Range to reproduce from the entries below: the line with "Zr0.9Pb0.1O1.9 1.16 eV |", the line with "interface 2.58 J/m2 |", and every line in between. Give them exactly and give nothing else.

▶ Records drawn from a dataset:

◇ ◇ ◇

Neural-network predictions for possibly hypothetical materials (not first-principles results):

Crystal  Symmetry  Functional  Result
CaSi6GeIrPt  Pmn2_1, orthorhombic  ML-r²SCAN  interband part of Im ε(ω) at a photon energy of 1 eV 19.8
Sc8CoZn2  C2/m  ML-r²SCAN  D(E_F) 0.600 per eV per atom
SnCo2W2  P4/nmm, tetragonal  ML-r²SCAN  FM stabilisation energy against the most favourable competing order -8 meV per magnetic atom
RaGe4O6  Pmm2  ML-r2SCAN+U  dE_g/dP -44 meV/GPa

Estimates, from a fitted model

# ML-estimated forbidden gap [electron volts]; ML-estimated average volume per atom [Å³]; ML-estimated formation energy [eV/atom]; ML-estimated thermal conductivity [W/mK]; ML-estimated linear thermal expansivity [10⁻⁶/K]
Ga0.6As1.4Se0.15 1.19 22.9 -0.30 3.3 9.5
SmO2Se 3.23 16.83 -2.57 3.3 11.8
Ta2Rb3SbS11 2.13 26.8 -0.95 0.73 27.1
AlGd4SbTe9 0.68 30.6 -1.17 0.57 14.4
Sr0.94Ba0.06CoF5 (strontium barium cobalt fluoride) 3.10 13.45 -3.05 1.7 16.4
CaMg3O4 (calcium magnesium oxide) 7.00 10.50 -3.14 12 11.7
K2Mg0.2Hg2.8Sn2S8 2.46 27.1 -0.68 0.59 18.3
SnZr0.7Ti0.3Se3 (tin zirconium titanium selenide) 0.83 25.3 -1.02 0.79 12.1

# Neural-network predictions for possibly hypothetical materials

| compound | symmetry | system | method | remark | result |
|---|---|---|---|---|---|
| K2Rh2TiO6 | #12 | - | ML-r2SCAN | - | effective mass of holes 5.6 m_0 |
| amorphous Al43Ti32Hf19Zr6 oxide | - | - | ML-r2SCAN with HSE06's shift | a learned potential made the glass; this method failed a lab check | estimated optical band gap Eg from the Tauc plot 4.32 eV |
| amorphous Zr0.9Pb0.1O1.9 on a GaN substrate | - | - | ML-r2SCAN with hybrid band edges | a learned potential made the glass; this method failed a lab check | electron barrier from GaN into Zr0.9Pb0.1O1.9 1.16 eV |
| TiCu2Al on ZnO(10-10) | - | - | ML-r2SCAN | - | areal energy density of the interface -0.83 J/m2 |
| WB on Si(001), with segregated Sr | - | - | ML-r2SCAN | - | areal energy density of the interface 1.50 J/m2 |
| (110) InGa2Ge3 surface | #44 | - | ML-RPBE | - | energy of hydrogen adsorption with the revised Perdew–Burke–Ernzerhof (RPBE) functional -0.11 eV |
| ScPd3 on BP(110) | - | - | ML-r2SCAN | - | areal energy density of the interface 1.32 J/m2 |
| AlSeAsO6 | #102 | - | ML-HSE06 | - | estimated electronic band gap 3.42 eV |
| (100) V4MoMn5 surface | #123 | - | ML-r2SCAN | - | E_vac − EF 3.75 eV |
| Pt3Sn(111) coating on scheelite-structured SrMoO4(001) | - | - | ML-r2SCAN+rVV10 with HSE06 band edges | - | Schottky barrier height for electrons 1.35 eV |
| ZrRu2O6 | P63/mcm | - | ML-HSE06 | - | electronic contribution to the dielectric constant 8.4 |
| VCoSi on 3C-SiC(100) | - | - | ML-r2SCAN | - | areal energy density of the interface 2.58 J/m2 |
| (001) Sr3CaS4 surface | #123 | from the bulk band edges | ML-HSE06 | - | ionization potential 5.16 eV |
| ZrH on InGaAs2(001) | - | - | ML-r2SCAN with HSE06 band edges | this method failed a lab check | Schottky barrier height for electrons -0.17 eV |
| EuTe3 | #63 | neutral V_Eu, at the Eu-rich extreme | ML-r2SCAN+rVV10 | - | E_form 5.32 eV |
| amorphous SiO2/HfO2 stack with an oxide layer whose cations are 75% phosphorus and 25% aluminum | - | - | ML-r2SCAN | a learned potential made the glass; this method failed a lab check; the HfO2 is largely crystalline | Vt shift -0.281 V |
| LiBe2GaSe4 | #121 | - | ML-r2SCAN | - | incompressibility 60 GPa |
| RhPSe | #198 | B_Se | ML-HSE06 | further charges may be stable | (0/−1) thermodynamic transition level above the valence band edge 0.25 eV |
| Na2ZrMoO6 | Fm-3m | - | ML-r2SCAN | - | effective mass of holes 2.07 m_0 |
| C2/m Ni3Sn4(100) on Fd-3m ZnGa2O4(111) | - | - | ML-r2SCAN+rVV10 | this method failed a lab check | work of separation per unit area 2.58 J/m2 |
| ScMg2Al6 | #191 | - | ML-r2SCAN | - | intraband plasma frequency 6.35 eV |
| Ba2Ag2AsP | #187 | - | ML-r2SCAN+rVV10 | - | conduction-band effective mass 0.44 m_0 |
| Ge3MoO6 | #206 | - | ML-r2SCAN+U | - | G-modulus 47.4 GPa |
| Ce2Hf4AlZn4Co | #187 | - | ML-r2SCAN | - | G-modulus 47.2 GPa |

formula, symmetry, theory, predicted VBM–CBM gap [eV]
MoMg3N4, "Pmn21, No. 31", an ML model of an optimally tuned hybrid with spin-orbit coupling, 4.76
Ra3BaTe3Se, "I4mm, No. 107", ML-DFT-HSE06, 2.42
CH, R-3m, ML-DFT-HSE06, 4.64
CrBaF5, "P212121, No. 19", ML-DFT-HSE06, 5.82
C22H24La2O16, "P-1, No. 2", ML-G0W0 with spin-orbit coupling, 6.35
ZnK2Cl2F2, "I4/mmm, No. 139", ML-DFT-HSE06, 5.96
RbAsCl6, "F-43m, No. 216", ML-DFT-HSE06, 1.86
CdB3SiP5, "P21, No. 4", ML-DD-RSH-CAM with spin-orbit coupling, 1.48
PtZr7O16, P1, ML-DFT-HSE06, 3.84
Si6Ge2TeSe3S12, P-1, ML-DFT-HSE06, 2.74
AlNa6As3, "P63/m, No. 176", ML-DD-r2SCANH, 1.62
Sn2ReRbCsI9, "Cmm2, No. 35", ML-DFT-HSE06, 0.99
Y7Na9I29Cl, "C2/m, No. 12", ML-G0W0 with spin-orbit coupling, 4.59
MnMg3O4, "C2/m, No. 12", ML-DFT-HSE06, 4.00
AcSeO, "Pnma, No. 62", ML-G0W0 with spin-orbit coupling, 2.22
Ba9Ta3GeSbIrF45, R-3, ML-DFT-HSE06, 4.09
PdK3Te4F3, "R3, No. 146", ML-DFT-HSE06, 1.22
BaCa3Se4, R-3m, ML-DFT-HSE06, 2.72
Hg3Bi2Se6, C2, ML-G0W0 with spin-orbit coupling, 1.31
BiMgO2F, P4mm, ML-DFT-HSE06, 3.38
TaUBa4N6, "Cmce, No. 64", ML-DFT-HSE06, 1.83
Mo2La6TeO18, "Pc, No. 7", ML-DFT-HSE06, 4.08
WGaSrO6, "P312, No. 149", ML-DFT-HSE06, 0.00
ordered K0.5Li1.5SnF6, "R-3c, No. 167", ML-GW (G0W0@r2SCAN), 10.38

Estimates, from a fitted model

Table. ML-estimated E_g [electron volts].
CsNd3O5 4.6
Ce0.5Sb1.5S3 1.2
Hg3S1.8O0.2I2 2.1
Ba6O5S 3.5
Rb2KLaCl6 6.4
CsBr0.09I0.91 5.9
AgBMo4H6C5O3 1.6
BaBr2H2S7 2.8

# Learned estimates of DFT results for materials that may not exist (not simulated directly)

PbCaO$_{2}$ (P2$_{1}$/c) by ML-r2SCAN+rVV10 shifted to the HSE06 gap → efficiency of an ideal solar cell 0.5 μm thick by direct absorption 3 %
Tc$_{2}$CaBa$_{3}$N$_{6}$ (P$\bar{3}$m1) by ML-r2SCAN shifted to the HSE06 gap → efficiency of an ideal solar cell 0.5 μm thick by direct absorption 10 %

## largely disordered ScNi/HfO₂, with 4.5 interfacial O atoms per nm²
ML-DFT-r2SCAN results
remark: a learned potential made the glass
W_sep (unrelaxed): 4.0 J/m^2

## crystalline CuZrN₂/HfSiO₄
ML-DFT-r2SCAN results
remark: a learned potential made the glass
W_sep (unrelaxed): 1.5 J/m^2

## Rh₃Ti/HfO₂
ML-DFT-r2SCAN results
remark: a learned potential made the glass
W_sep (unrelaxed): 2.3 J/m^2

## HfY/HfSiO₄
ML-DFT-r2SCAN results
remark: a learned potential made the glass
W_sep (unrelaxed): 2.9 J/m^2

## largely disordered TaY/ZrO₂
ML-DFT-r2SCAN results
remark: a learned potential made the glass
W_sep (unrelaxed): 4.8 J/m^2

## crystalline Zr₃Ta/HfO₂
ML-DFT-r2SCAN results
remark: a learned potential made the glass
W_sep (unrelaxed): 3.9 J/m^2

## Ta₃Zr/Al₂O₃
ML-DFT-r2SCAN results
remark: a learned potential made the glass
W_sep (unrelaxed): 3.3 J/m^2

## crystalline Hf3TaN4 on amorphous ZrO2
ML-DFT-r2SCAN results
remark: a learned potential made the glass
W_sep (unrelaxed): 1.6 J/m^2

# Output of a DFT surrogate for possibly hypothetical materials (not simulated directly)

At the ML-r²SCAN level, Na2SiO3(100) surface (No. 36) shows a surface energy per unit area of 0.54 J/m^2.

According to ML-r2SCAN+rVV10 with HSE06 band edges, NiAl(110) on LaGaO3(120) (orthorhombic perovskite structure) has a Schottky barrier height for electrons of 2.13 eV.

At the ML-r2SCAN+rVV10 level, amorphous In74Ti26 oxide (remark: a learned potential made the glass) shows a ρ of 6.20 g/cc.

According to ML-r²SCAN, amorphous B84Ta8P8 oxynitride with 50% N (remark: a learned potential made the glass) has a zero-frequency dielectric constant of 5.82.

compound & space group & functional & predicted least direct gap [eV] \\
\hline
Bi4Se3S3 & R3m & ML-HSE06 & 0.97 \\
TiO(SeO3) & P-1 & ML-HSE06 & 4.01 \\
Tl2NpTi3O12 & R-3m & ML-r2SCAN+U & 1.87 \\
SrSiS3 & Cmc21 & ML-HSE06 & 3.64 \\
Sn3TiS5 & C2/c & ML-r2SCAN+rVV10 & 0.49 \\
MgFe(TiO3)2 & R-3 & ML-r2SCAN+U & 2.05 \\
C12H8Ca2O6 & P21/c & ML-GW (G0W0 from r2SCAN) & 5.14 \\
Cu2Ca4Cd3P6 & Cmcm & ML-r2SCAN+rVV10 & 0.57 \\
cesium hexachloroniobate(V) & P3m1 & ML-HSE06 & 3.34 \\
C28H22Cd3O20P4 & P-1 & ML-r2SCAN+rVV10 & 3.60 \\
Ba3Mg5Co2F25 & C2/c & ML-HSE06 & 1.92 \\
CsAs2O5F & Pna2_1 & ML-HSE06 & 4.99 \\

# A fitted model's guesses for possibly hypothetical materials (not calculations)

crystal	space group	case	method	remark	result
amorphous Te60Ir40 oxide	-	-	ML-r²SCAN+rVV10	a learned potential made the glass	Young's modulus 52.6 GPa
cubic ScAs(100)/rhombohedral La4Ti3O12(0001) interface	-	-	ML-r²SCAN+rVV10 with HSE06 band edges	this method failed a lab check	electron barrier 0.66 eV
NdFe3GeB (20-21) surface	P6/mmm, #191	-	ML-DFT-r2SCAN	-	work function 3.70 eV
MgZn2Te3	Cc, #9	cobalt-for-zinc substitution	ML-DFT-HSE06	further charges may be stable	transition level above valence band (0/-1) 1.79 eV
monoclinic MoO2(10-1)/monoclinic HfSe3(001) interface	-	-	ML-r²SCAN+rVV10 with HSE06 band edges	this method failed a lab check	electron barrier 0.55 eV
I4/mmm Sr2TiO4(001) on I4/mmm Ca4As2O(001)	-	-	ML-r²SCAN+rVV10 with HSE06 band edges	-	valence offset (film less substrate) -2.83 eV
Rb2Mg7Te8 (001) surface	P-4m2, #115	-	ML-DFT-r2SCAN	-	ionization potential 2.63 eV
Tl2CaO2	P-3m1, #164	-	ML-r²SCAN+rVV10	-	predicted band gap 1.55 eV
- amorphous W58B21P13C8: ML-r2SCAN meta-GGA (remark: a learned potential made the glass) density 14.57 g/cm^3
- amorphous Co42Hf49W9: ML-r2SCAN meta-GGA (remark: a learned potential made the glass) density 13.32 g/cm^3
- amorphous Ti65Al25Mg10 oxide: ML-r2SCAN+rVV10 (remark: a learned potential made the glass) density 3.70 g/cm^3
- glassy Nb2O5–HfO2–PbO (42.9 mol% Nb2O5, 44.3 mol% HfO2, 12.9 mol% PbO): ML-r2SCAN+rVV10 (remark: a learned potential made the glass) density 6.01 g/cm^3
- glassy In29Sb45Se26 (at.%): ML-r2SCAN+rVV10 (remark: a learned potential made the glass) density 6.02 g/cm^3
- glassy Ni29Sc6B7Se58 (at.%): ML-r2SCAN meta-GGA (remark: a learned potential made the glass) density 5.07 g/cm^3
- amorphous Fe81Ta12W7: ML-r2SCAN meta-GGA (remark: a learned potential made the glass) density 10.29 g/cm^3
- glassy Al57Ga16Se27 (at.%): ML-r2SCAN+rVV10 (remark: a learned potential made the glass) density 3.77 g/cm^3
# Values estimated by a neural network

Within ML-r²SCAN+rVV10, LiMn2Ni(100) (No. 139) is found to have a work function φ of 3.71 eV. Va_{Cs}⁰ in Cs2Cd3TeS3 (No. 33) (Cs-rich regime) was studied in ML-DFT-r2SCAN, where its formation enthalpy equals 3.57 eV.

Output of a DFT surrogate for known or invented materials

Q: What does ML-r2SCAN+rVV10 give for P6/mmm NbB2(11-20) on R-3m SnSb2Te4(0001) (remark: this method failed a lab check)?
A: The work of separation W_sep is 1.15 J/m².

Task: estimate the ML-r2SCAN+rVV10 result for Fm-3m NaCl(100) on Pnma TaVO5(100) (remark: this method failed a lab check).
Answer: work of separation W_sep 0.22 J/m²

Q: What does ML-r2SCAN+rVV10 give for YGa2(0001) (P6/mmm) grown on Ag4SiO4(110) (P42/n) (remark: this method failed a lab check)?
A: The work of separation W_sep is 3.94 J/m².

Task: estimate the ML-r2SCAN+rVV10 result for Fm-3m Li2O(111) on R-3m NaErS2(0001) (remark: this method failed a lab check).
Answer: work of separation W_sep 0.54 J/m²

Q: What does ML-r2SCAN+rVV10 give for NiGe(101) (Pnma) grown on As2O5(101) (P212121), coincidence cell 2 (remark: this method failed a lab check)?
A: The work of separation W_sep is 1.59 J/m².

Q: What does ML-r2SCAN+rVV10 give for Fm-3m LaSe(100) on R-3m Ga6O(01-12) (remark: this method failed a lab check)?
A: The work of separation W_sep is 1.43 J/m².

Q: What does ML-r2SCAN+rVV10 give for YP(100) (Fm-3m) grown on SrZnO2(100) (Pnma), coincidence cell 2 (remark: this method failed a lab check)?
A: The work of separation W_sep is 1.03 J/m².

Q: What does ML-r2SCAN+rVV10 give for P-4m2 AlGaAs2(100) [zincblende (110)] on Fm-3m K2PtCl6(110) (remark: this method failed a lab check)?
A: The work of separation W_sep is 0.55 J/m².

Q: What does ML-r2SCAN+rVV10 give for Im-3m V(110) on R3c BiAlO3(11-20) (remark: this method failed a lab check)?
A: The work of separation W_sep is 4.13 J/m².

Task: estimate the ML-r2SCAN+rVV10 result for Re(0001) (P63/mmc) grown on PbTiO3(100) (Pm-3m) (remark: this method failed a lab check).
Answer: work of separation W_sep 2.16 J/m²

Task: estimate the ML-r2SCAN+rVV10 result for Pt2Si(112) (I4/mmm) grown on CuAlS2(101) (I-42d) (remark: this method failed a lab check).
Answer: work of separation W_sep 1.24 J/m²

Q: What does ML-r2SCAN+rVV10 give for CuAl2(110) (I4/mcm) grown on TiS3(101) (P21/m) (remark: this method failed a lab check)?
A: The work of separation W_sep is 1.41 J/m².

◇ ◇ ◇

▶ ANSWER BOX:
| amorphous Zr0.9Pb0.1O1.9 on a GaN substrate | - | - | ML-r2SCAN with hybrid band edges | a learned potential made the glass; this method failed a lab check | electron barrier from GaN into Zr0.9Pb0.1O1.9 1.16 eV |
| TiCu2Al on ZnO(10-10) | - | - | ML-r2SCAN | - | areal energy density of the interface -0.83 J/m2 |
| WB on Si(001), with segregated Sr | - | - | ML-r2SCAN | - | areal energy density of the interface 1.50 J/m2 |
| (110) InGa2Ge3 surface | #44 | - | ML-RPBE | - | energy of hydrogen adsorption with the revised Perdew–Burke–Ernzerhof (RPBE) functional -0.11 eV |
| ScPd3 on BP(110) | - | - | ML-r2SCAN | - | areal energy density of the interface 1.32 J/m2 |
| AlSeAsO6 | #102 | - | ML-HSE06 | - | estimated electronic band gap 3.42 eV |
| (100) V4MoMn5 surface | #123 | - | ML-r2SCAN | - | E_vac − EF 3.75 eV |
| Pt3Sn(111) coating on scheelite-structured SrMoO4(001) | - | - | ML-r2SCAN+rVV10 with HSE06 band edges | - | Schottky barrier height for electrons 1.35 eV |
| ZrRu2O6 | P63/mcm | - | ML-HSE06 | - | electronic contribution to the dielectric constant 8.4 |
| VCoSi on 3C-SiC(100) | - | - | ML-r2SCAN | - | areal energy density of the interface 2.58 J/m2 |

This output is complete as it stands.